*PROBLEM DETAILS*. Write out, as an exact transcription, the line that has "- a-Al21.5B16Zr8.2O17.4N36.9: ML-r2SCAN+rVV10" and each line after it through the end of the data below.

*DATA EXTRACTS*.

Neural-network predictions for possibly hypothetical materials.

- Fe-B-Al amorphous alloy (23 at.% B and 17 at.% Al, balance Fe): ML-DFT (r2SCAN) (remark: a learned potential made the glass; the modulus is about 15% above a fully relaxed glass's) Young's modulus 174 GPa
- a-Se-Ag-S-Ge (27 at.% Ag, 6 at.% S and 5 at.% Ge, balance Se): ML-r2SCAN+rVV10 (remark: a learned potential made the glass) Young's modulus 28.1 GPa
- a-SiN0.695 (2.680 g/cm3): ML-r2SCAN+rVV10 (remark: a learned potential made the glass) Young's modulus 187 GPa
- a-Zn-Ta-Sn-O (cation ratio Zn:Ta:Sn = 48:46:6): ML-r2SCAN+rVV10 (remark: a learned potential made the glass) Young's modulus 96 GPa
- a-Al-Zr-Lu-O (cation ratio Al:Zr:Lu = 66:25:9): ML-r2SCAN+rVV10 (remark: a learned potential made the glass) Young's modulus 143 GPa
- a-As-Se-Ge (30 at.% Se and 21 at.% Ge, balance As): ML-r2SCAN+rVV10 (remark: a learned potential made the glass) Young's modulus 26.3 GPa
- amorphous Al67Ti18Zr10Si5 oxide: ML-r2SCAN+rVV10 (remark: a learned potential made the glass) Young's modulus 146 GPa
- amorphous Si54Fe46 oxide: ML-r2SCAN+rVV10 (remark: a learned potential made the glass) Young's modulus 64 GPa
- amorphous C73La27 at 2.289 g/cm³: ML-r2SCAN+rVV10 (remark: a learned potential made the glass) Young's modulus 115 GPa
- a-Mo-H-Si-O (10 at.% H, 7 at.% Si and 5 at.% O, balance Mo, 3.112 g/cm3): ML-r2SCAN+rVV10 (remark: a learned potential made the glass) Young's modulus 324 GPa
- amorphous Nb43Ti30Te27 oxide: ML-r2SCAN+rVV10 (remark: a learned potential made the glass) Young's modulus 72 GPa
- amorphous C67Y33 oxynitride with 35% N: ML-r2SCAN+rVV10 (remark: a learned potential made the glass) Young's modulus 87 GPa
- amorphous Co43C34B11N12 at 2.341 g/cm³: ML-r2SCAN+rVV10 (remark: a learned potential made the glass) Young's modulus 209 GPa
- a-Sn-Ga-In-Zn-O (cation ratio Sn:Ga:In:Zn = 32:26:25:17): ML-r2SCAN+rVV10 (remark: a learned potential made the glass) Young's modulus 116 GPa
- a-Al21.5B16Zr8.2O17.4N36.9: ML-r2SCAN+rVV10 (remark: a learned potential made the glass) Young's modulus 162 GPa
- a-IGTO (Sn:Ga:In = 74:19:7): ML-r2SCAN+rVV10 (remark: a learned potential made the glass) Young's modulus 129 GPa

*REPLY*.
- a-Al21.5B16Zr8.2O17.4N36.9: ML-r2SCAN+rVV10 (remark: a learned potential made the glass) Young's modulus 162 GPa
- a-IGTO (Sn:Ga:In = 74:19:7): ML-r2SCAN+rVV10 (remark: a learned potential made the glass) Young's modulus 129 GPa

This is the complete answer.